=== ACTION ITEM ===
Reproduce the records word for word, from the first line to the line containing "hybrid DFT (HSE06)".

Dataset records
Simulation summary

scalar-relativistic r²SCAN run on an isolated pair of neutral Au and Hg atoms, lowest electronic state found, positive if the Hg end is positive finished: dipole moment (1 Å apart) = -0.20 D, dipole moment (1.1 Å apart) = -0.30 D, dipole moment (1.2 Å apart) = -0.53 D, dipole moment (1.3 Å apart) = 0.00 D, dipole moment (1.4 Å apart) = 0.18 D, dipole moment (1.5 Å apart) = 0.27 D
a collision-limit estimate on ωB97M-V//PBE0-D3(BJ) run on the gas-phase reaction BMe2(NEtMe) → BMe(NEtMe) + Me (remark: not checked against measurements) finished: log10 of an upper bound on the high-pressure rate constant in s⁻¹ (200 °C) = -28.9, log10 of an upper bound on the high-pressure rate constant in s⁻¹ (300 °C) = -20.6, log10 of an upper bound on the high-pressure rate constant in s⁻¹ (400 °C) = -14.7
hybrid DFT (HSE06) run on Ti3Ni4 (space group R-3), r2SCAN structure finished: mean Fermi velocity = 2.99 ×10⁵ m/s
HSE06 on r²SCAN geometries run on amorphous InGaZnO₄, O atom (bonded to 1 In, 1 Ga and 1 Zn; 3.97 Å from the defect) at interstitial H (charge -1; as H on metal; nearest metals In at 1.8 Å, In at 2.0 Å, Ga at 2.7 Å, Zn at 2.7 Å and Zn at 3.0 Å) (remark: such values missed their lab check; a learned potential made the glass; usually not the lowest form at this charge; includes a lasting rearrangement of the glass) finished: quadrupole coupling C_Q of ¹⁷O = 4.56 MHz
transition-state theory on ωB97M-V//r²SCAN+rVV10 with a CCSD(T) cluster correction run on Cl-covered Si(110), reaction GeH4(g) + Cl* → GeH3* + HCl(g) (exchange with a surface group; the two bonds swap partners) at a surface Si atom, 1.25 nm² cell (remark: not checked against measurements; includes the strain of a crowded layer) finished: log10 of the rate of crossing the barrier in s⁻¹ (from the gas at 1 Torr, per free site, 400 °C) = -23.9, log10 of the rate of crossing the barrier in s⁻¹ (from the gas at 1 Torr, per free site, 600 °C) = -17.8, log10 of the rate of crossing the barrier in s⁻¹ (from the gas at 1 Torr, per free site, 800 °C) = -13.9, log10 of the rate of crossing the barrier in s⁻¹ (from the gas at 1 Torr, per free site, 1000 °C) = -11.2
HSE06-D3(BJ)//r²SCAN+rVV10 run on hydroxylated m-ZrO₂(-111) with 4.5 bridging OH/nm², reaction MoO2Br2 → MoO2Br* + Br*, 1.33 nm² surface unit cell (remark: r2SCAN+rVV10 missed its lab check on barriers; an approximate top, which may be no true saddle; an unconfirmed saddle; includes a rearrangement of the surface; the adsorbed molecule has a nearly broken bond) finished: activation barrier (from the adsorbed state) = 0.02 eV
PBEsol on r²SCAN geometries run on Ta-for-Ti substitution in amorphous Ti₄₂C₁₇N₄₁, site-averaged (remark: not checked against measurements; a learned potential made the glass) finished: substitution energy (against bulk Ta and bulk Ti) = 0.76 eV
r²SCAN+rVV10 run on clean TiN(100), Si atom (bonded to N and 3 C) of intact adsorbed SiMe3(NMe2), surface concentration Γ = 0.86 nm⁻² finished: bond length Si-N = 1.79 Å, shortest bond length Si-C = 1.87 Å, longest bond length Si-C = 1.88 Å, height above the adsorbate-free surface's top heavy atom = 3.3 Å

=== RESPONSE BOX ===
Simulation summary

scalar-relativistic r²SCAN run on an isolated pair of neutral Au and Hg atoms, lowest electronic state found, positive if the Hg end is positive finished: dipole moment (1 Å apart) = -0.20 D, dipole moment (1.1 Å apart) = -0.30 D, dipole moment (1.2 Å apart) = -0.53 D, dipole moment (1.3 Å apart) = 0.00 D, dipole moment (1.4 Å apart) = 0.18 D, dipole moment (1.5 Å apart) = 0.27 D
a collision-limit estimate on ωB97M-V//PBE0-D3(BJ) run on the gas-phase reaction BMe2(NEtMe) → BMe(NEtMe) + Me (remark: not checked against measurements) finished: log10 of an upper bound on the high-pressure rate constant in s⁻¹ (200 °C) = -28.9, log10 of an upper bound on the high-pressure rate constant in s⁻¹ (300 °C) = -20.6, log10 of an upper bound on the high-pressure rate constant in s⁻¹ (400 °C) = -14.7
hybrid DFT (HSE06) run on Ti3Ni4 (space group R-3), r2SCAN structure finished: mean Fermi velocity = 2.99 ×10⁵ m/s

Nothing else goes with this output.